**Work item:** Retype, word for word, each line between the lines holding "Task: estimate the ωB97M-V//ωB97X-D3(BJ)" and "Answer: thermodynamic threshold", inclusive, and leave the rest of the data alone.
Raw data Start Marker
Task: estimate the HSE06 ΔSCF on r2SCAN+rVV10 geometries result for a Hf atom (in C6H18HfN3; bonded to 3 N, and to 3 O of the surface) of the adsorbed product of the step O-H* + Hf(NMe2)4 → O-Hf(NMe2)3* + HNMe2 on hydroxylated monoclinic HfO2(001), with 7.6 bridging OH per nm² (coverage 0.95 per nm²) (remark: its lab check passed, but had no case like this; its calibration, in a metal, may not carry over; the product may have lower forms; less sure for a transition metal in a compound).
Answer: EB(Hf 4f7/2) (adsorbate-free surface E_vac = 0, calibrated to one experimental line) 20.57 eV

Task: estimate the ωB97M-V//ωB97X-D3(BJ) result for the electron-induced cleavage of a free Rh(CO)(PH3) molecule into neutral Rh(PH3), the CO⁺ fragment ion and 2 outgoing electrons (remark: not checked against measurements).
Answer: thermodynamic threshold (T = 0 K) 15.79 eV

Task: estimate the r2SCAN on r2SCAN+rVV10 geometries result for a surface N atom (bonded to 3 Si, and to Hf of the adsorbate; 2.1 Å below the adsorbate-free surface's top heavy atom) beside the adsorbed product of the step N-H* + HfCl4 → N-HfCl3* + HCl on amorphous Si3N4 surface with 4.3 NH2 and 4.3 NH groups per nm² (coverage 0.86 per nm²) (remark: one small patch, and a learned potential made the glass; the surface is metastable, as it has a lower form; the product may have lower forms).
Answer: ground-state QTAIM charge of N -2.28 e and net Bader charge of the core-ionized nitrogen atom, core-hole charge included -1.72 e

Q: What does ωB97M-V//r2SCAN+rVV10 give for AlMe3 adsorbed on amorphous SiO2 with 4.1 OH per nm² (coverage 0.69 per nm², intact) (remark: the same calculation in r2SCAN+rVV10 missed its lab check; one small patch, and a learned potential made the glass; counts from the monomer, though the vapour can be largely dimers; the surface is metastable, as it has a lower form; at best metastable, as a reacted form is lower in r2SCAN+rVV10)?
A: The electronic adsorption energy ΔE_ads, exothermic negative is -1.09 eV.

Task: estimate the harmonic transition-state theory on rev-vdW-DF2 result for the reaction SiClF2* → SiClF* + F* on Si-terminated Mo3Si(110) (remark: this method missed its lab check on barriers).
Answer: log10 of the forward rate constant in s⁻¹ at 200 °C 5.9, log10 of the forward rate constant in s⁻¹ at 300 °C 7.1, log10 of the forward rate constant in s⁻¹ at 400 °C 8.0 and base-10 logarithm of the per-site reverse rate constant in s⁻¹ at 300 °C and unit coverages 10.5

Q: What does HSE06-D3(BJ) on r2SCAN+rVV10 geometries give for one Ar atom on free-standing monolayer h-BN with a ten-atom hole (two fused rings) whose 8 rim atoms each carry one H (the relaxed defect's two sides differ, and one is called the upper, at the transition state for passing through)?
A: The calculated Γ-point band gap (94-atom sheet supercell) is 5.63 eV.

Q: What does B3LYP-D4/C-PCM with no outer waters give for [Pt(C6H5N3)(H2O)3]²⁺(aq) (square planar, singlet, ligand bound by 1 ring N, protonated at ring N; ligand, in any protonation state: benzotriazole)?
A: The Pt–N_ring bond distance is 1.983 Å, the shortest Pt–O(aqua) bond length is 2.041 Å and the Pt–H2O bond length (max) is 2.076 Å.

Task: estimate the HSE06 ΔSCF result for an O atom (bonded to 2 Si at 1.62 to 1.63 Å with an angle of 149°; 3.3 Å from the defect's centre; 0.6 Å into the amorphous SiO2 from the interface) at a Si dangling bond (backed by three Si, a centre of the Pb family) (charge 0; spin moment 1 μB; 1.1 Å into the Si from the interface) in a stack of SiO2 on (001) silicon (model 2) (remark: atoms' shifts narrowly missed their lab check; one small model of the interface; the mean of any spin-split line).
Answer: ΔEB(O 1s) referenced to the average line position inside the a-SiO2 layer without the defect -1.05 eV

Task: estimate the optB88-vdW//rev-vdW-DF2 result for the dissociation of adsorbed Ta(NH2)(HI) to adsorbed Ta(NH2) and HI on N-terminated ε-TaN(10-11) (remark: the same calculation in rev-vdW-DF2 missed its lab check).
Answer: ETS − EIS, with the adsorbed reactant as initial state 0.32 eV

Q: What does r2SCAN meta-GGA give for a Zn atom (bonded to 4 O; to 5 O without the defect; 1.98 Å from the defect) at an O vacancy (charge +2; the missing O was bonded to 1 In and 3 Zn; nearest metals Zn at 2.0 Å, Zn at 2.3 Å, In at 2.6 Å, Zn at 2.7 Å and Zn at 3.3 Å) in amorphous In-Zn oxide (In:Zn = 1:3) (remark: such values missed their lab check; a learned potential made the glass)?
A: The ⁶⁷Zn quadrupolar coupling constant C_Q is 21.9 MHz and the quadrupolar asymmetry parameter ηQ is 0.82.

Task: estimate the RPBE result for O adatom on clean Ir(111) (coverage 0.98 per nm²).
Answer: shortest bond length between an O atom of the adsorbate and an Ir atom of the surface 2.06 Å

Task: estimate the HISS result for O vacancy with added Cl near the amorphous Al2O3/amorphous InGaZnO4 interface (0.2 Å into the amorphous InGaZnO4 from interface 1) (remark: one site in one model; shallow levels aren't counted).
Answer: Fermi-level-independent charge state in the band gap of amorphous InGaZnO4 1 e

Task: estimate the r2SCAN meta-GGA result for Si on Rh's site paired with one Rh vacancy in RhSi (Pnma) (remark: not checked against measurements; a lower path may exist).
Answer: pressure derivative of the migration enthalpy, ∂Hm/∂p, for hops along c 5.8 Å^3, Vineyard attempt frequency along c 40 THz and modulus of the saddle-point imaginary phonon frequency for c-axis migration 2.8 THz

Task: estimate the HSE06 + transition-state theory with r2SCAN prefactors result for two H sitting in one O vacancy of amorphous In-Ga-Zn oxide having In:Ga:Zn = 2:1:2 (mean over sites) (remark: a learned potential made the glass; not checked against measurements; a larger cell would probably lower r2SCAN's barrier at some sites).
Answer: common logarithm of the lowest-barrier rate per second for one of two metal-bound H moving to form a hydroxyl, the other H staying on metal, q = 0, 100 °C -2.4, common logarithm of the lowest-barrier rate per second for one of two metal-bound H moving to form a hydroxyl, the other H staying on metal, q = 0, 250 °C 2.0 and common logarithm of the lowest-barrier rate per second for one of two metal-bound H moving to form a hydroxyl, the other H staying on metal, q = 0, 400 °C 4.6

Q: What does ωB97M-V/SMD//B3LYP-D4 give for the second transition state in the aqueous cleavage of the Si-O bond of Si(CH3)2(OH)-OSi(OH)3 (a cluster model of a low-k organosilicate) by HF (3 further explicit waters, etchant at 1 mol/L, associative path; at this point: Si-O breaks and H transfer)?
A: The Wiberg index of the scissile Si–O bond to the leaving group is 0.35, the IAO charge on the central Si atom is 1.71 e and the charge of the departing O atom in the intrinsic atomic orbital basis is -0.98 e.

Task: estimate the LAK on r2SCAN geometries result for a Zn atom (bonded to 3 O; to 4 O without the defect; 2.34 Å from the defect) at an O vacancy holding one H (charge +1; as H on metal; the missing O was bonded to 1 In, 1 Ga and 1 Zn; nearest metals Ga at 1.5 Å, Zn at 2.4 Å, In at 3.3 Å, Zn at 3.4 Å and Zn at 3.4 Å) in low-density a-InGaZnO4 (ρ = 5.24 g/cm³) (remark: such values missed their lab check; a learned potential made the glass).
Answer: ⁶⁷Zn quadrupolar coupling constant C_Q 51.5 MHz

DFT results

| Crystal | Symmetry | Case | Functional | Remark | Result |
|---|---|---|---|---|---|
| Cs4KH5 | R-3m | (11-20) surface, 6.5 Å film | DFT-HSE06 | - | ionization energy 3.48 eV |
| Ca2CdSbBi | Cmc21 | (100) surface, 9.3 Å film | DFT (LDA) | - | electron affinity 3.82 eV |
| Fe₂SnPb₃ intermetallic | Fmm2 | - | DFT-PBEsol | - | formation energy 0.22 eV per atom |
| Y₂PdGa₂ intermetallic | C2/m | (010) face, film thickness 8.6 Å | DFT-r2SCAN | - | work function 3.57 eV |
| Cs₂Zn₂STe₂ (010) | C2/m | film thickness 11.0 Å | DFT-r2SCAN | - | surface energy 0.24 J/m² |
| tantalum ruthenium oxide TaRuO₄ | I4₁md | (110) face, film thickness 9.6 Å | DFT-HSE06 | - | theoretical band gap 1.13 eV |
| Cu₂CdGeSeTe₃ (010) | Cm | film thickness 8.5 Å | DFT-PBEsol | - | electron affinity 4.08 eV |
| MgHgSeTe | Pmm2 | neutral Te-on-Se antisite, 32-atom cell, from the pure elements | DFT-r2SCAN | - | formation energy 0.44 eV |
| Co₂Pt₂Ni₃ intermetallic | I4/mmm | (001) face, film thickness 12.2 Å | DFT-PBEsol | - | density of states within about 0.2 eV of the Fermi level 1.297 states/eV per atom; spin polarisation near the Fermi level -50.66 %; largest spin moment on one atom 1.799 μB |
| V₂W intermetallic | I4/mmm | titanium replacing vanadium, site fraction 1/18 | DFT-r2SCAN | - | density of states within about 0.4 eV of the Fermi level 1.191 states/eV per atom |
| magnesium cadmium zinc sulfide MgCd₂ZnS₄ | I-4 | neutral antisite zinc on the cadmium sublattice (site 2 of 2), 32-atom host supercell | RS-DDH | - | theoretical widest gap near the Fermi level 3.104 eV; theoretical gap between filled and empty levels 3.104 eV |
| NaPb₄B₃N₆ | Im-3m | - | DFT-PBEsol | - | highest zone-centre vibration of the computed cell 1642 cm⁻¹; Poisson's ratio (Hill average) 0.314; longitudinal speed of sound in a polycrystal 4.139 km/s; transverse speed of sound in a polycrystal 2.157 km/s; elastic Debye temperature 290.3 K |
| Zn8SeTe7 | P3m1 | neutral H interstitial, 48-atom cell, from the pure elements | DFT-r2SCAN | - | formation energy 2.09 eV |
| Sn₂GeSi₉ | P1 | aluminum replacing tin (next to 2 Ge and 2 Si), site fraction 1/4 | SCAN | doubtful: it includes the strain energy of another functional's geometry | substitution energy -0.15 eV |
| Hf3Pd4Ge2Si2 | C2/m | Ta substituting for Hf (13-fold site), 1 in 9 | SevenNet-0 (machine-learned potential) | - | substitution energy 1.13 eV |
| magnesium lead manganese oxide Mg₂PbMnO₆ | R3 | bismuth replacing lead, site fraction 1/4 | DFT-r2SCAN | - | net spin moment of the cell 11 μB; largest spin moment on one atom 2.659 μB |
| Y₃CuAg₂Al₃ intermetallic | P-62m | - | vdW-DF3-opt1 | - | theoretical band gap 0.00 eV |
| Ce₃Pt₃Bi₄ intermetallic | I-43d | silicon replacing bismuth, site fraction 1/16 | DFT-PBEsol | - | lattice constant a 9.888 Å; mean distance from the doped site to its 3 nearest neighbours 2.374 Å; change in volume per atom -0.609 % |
Raw data End Marker
**Response below:**
Task: estimate the ωB97M-V//ωB97X-D3(BJ) result for the electron-induced cleavage of a free Rh(CO)(PH3) molecule into neutral Rh(PH3), the CO⁺ fragment ion and 2 outgoing electrons (remark: not checked against measurements).
Answer: thermodynamic threshold (T = 0 K) 15.79 eV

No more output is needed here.